**THE TASK:**
Return exactly the span of lines in the following data that opens with the line containing "## Fe2 K2 O3 (I213, No. 199)" and closes with the line containing "magnetization M: 0.00 μ_B/atom". Include nothing else.

Saved data entries
* * * *

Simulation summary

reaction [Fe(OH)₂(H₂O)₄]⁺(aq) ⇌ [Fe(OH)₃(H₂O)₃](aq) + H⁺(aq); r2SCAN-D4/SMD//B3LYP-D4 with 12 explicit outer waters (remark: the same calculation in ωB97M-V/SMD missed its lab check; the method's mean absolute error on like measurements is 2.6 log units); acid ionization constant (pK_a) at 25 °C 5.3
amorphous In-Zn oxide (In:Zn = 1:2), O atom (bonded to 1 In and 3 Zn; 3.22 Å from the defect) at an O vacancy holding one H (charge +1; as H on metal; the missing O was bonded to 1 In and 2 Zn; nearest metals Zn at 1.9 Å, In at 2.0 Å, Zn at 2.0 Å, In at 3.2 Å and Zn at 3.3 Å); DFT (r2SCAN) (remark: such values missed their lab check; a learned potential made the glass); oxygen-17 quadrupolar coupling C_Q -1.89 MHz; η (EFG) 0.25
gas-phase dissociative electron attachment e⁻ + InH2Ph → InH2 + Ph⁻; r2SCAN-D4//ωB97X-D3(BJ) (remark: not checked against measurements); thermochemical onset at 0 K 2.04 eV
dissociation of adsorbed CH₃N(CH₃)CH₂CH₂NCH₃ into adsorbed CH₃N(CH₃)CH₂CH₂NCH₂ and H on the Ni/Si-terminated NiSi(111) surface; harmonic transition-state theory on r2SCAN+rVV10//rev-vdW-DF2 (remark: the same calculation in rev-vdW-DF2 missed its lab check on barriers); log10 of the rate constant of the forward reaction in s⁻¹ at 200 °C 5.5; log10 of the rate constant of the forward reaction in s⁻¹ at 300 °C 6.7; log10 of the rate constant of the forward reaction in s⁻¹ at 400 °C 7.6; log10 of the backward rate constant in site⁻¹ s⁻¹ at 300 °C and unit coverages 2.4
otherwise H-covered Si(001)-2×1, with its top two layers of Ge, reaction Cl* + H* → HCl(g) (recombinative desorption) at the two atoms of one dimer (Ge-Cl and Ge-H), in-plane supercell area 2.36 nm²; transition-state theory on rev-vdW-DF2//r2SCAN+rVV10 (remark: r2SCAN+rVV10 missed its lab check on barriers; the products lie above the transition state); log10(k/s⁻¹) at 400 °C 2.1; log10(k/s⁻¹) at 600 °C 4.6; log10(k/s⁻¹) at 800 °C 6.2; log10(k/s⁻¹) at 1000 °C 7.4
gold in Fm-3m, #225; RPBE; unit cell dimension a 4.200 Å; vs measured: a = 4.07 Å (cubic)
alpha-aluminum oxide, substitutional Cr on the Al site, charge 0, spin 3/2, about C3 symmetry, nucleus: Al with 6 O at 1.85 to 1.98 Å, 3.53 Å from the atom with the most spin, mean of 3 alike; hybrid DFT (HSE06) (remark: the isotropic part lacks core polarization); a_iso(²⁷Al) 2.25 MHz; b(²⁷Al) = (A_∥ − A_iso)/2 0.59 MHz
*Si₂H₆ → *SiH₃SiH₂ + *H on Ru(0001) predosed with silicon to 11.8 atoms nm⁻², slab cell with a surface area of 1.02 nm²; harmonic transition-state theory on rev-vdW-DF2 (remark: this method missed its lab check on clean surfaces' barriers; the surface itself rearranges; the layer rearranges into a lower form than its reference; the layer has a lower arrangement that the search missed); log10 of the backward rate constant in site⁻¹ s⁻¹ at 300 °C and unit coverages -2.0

* * * *

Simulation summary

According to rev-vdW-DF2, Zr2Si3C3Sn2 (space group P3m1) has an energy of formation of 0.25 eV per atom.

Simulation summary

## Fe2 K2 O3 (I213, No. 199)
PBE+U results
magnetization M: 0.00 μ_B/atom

* * * *

**WRITTEN ANSWER:**
## Fe2 K2 O3 (I213, No. 199)
PBE+U results
magnetization M: 0.00 μ_B/atom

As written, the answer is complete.